→ **EXERCISE GOAL**: Among the lines below, copy exactly those from the one with "r2SCAN+rVV10 run on aragonite-type" through the one with "3. Ga₆PAs₅ (space", counting both ends.

--- START ---

r2SCANh run on PbY₂Te₄ (P2/m, No. 10) finished: calculated VBM–CBM gap = 1.92 eV
G0W0 with spin-orbit coupling run on orthorhombic ZnSiN2 (Pna21) finished: calculated VBM–CBM gap = 5.23 eV
r2SCAN+rVV10 run on Tl₃(CO₃)F (P6₃/m, No. 176) finished: calculated VBM–CBM gap = 2.86 eV
PBEsol run on LiTiCoGe (F-43m, No. 216) finished: calculated VBM–CBM gap = 1.31 eV
HSE06 run on Ti₃AlN (Cmcm, No. 63) finished: calculated VBM–CBM gap = 0.00 eV
HSE06 run on SrYCuTe₃ (Cmcm, No. 63) finished: calculated VBM–CBM gap = 1.28 eV
HSE06+D3 run on Cu₂ZnSiTeS₃ (Cm, No. 8) finished: calculated VBM–CBM gap = 1.98 eV
HSE06 run on LHO pyrochlore finished: calculated VBM–CBM gap = 5.95 eV [experimental value: La2Hf2O7 (pyrochlore, Fd-3m): optical gap = 5.55 eV (film, indirect, annealed at 950 C, transmittance Tauc plot)]
HSE06 run on AgAsS (Pnma) finished: calculated VBM–CBM gap = 0.62 eV
HSE06 run on Pb₁₅NbTe₂₄ (P1, No. 1) finished: calculated VBM–CBM gap = 0.64 eV
r2SCAN+U run on V₄O₉ (Pnma, No. 62) finished: calculated VBM–CBM gap = 0.00 eV
r2SCAN+rVV10 run on aragonite-type lanthanum orthoborate finished: calculated VBM–CBM gap = 5.32 eV
HSE06 run on Bi₂SbSe₃ (P-3m1, No. 164) finished: calculated VBM–CBM gap = 0.00 eV
HSE06 run on AgCu₂PSe₄ (I-42m, No. 121) finished: calculated VBM–CBM gap = 1.40 eV
r2SCANh run on Mg₇Zn₄GeO₁₂ (P3m1, No. 156) finished: calculated VBM–CBM gap = 2.41 eV
HSE06 run on Ge2TeS (Pmc21) finished: calculated VBM–CBM gap = 1.10 eV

1. UCdO₄ (space group R3̄m, no. 166), +1.5% biaxial strain in the (0001) plane: r²SCAN conduction-band effective mass 3.39 m0
2. Pb₂ZrO₄ (space group I4/mmm, no. 139): PBEsol conduction-band effective mass 0.38 m0
3. Ga₆PAs₅ (space group R3, no. 146): SCAN conduction-band effective mass 0.06 m0
4. Li₂RaGeSe₄ (space group I4̄2m, no. 121), -2.4% uniaxial strain along [100], other dimensions held: r²SCAN conduction-band effective mass 0.41 m0
5. β-KrF2 (space group P42/mnm), at 8 GPa: rVV10 conduction-band effective mass 0.69 m0
6. PbZn6S7 (space group R3m), on the lattice of CdZn6S7: BEEF-vdW conduction-band effective mass 1.08 m0
7. Ge₂ZrTiO₆ (space group Pm, no. 6): r²SCAN conduction-band effective mass 1.43 m0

--- END ---

→ **ANSWER SECTION**:
r2SCAN+rVV10 run on aragonite-type lanthanum orthoborate finished: calculated VBM–CBM gap = 5.32 eV
HSE06 run on Bi₂SbSe₃ (P-3m1, No. 164) finished: calculated VBM–CBM gap = 0.00 eV
HSE06 run on AgCu₂PSe₄ (I-42m, No. 121) finished: calculated VBM–CBM gap = 1.40 eV
r2SCANh run on Mg₇Zn₄GeO₁₂ (P3m1, No. 156) finished: calculated VBM–CBM gap = 2.41 eV
HSE06 run on Ge2TeS (Pmc21) finished: calculated VBM–CBM gap = 1.10 eV

1. UCdO₄ (space group R3̄m, no. 166), +1.5% biaxial strain in the (0001) plane: r²SCAN conduction-band effective mass 3.39 m0
2. Pb₂ZrO₄ (space group I4/mmm, no. 139): PBEsol conduction-band effective mass 0.38 m0
3. Ga₆PAs₅ (space group R3, no. 146): SCAN conduction-band effective mass 0.06 m0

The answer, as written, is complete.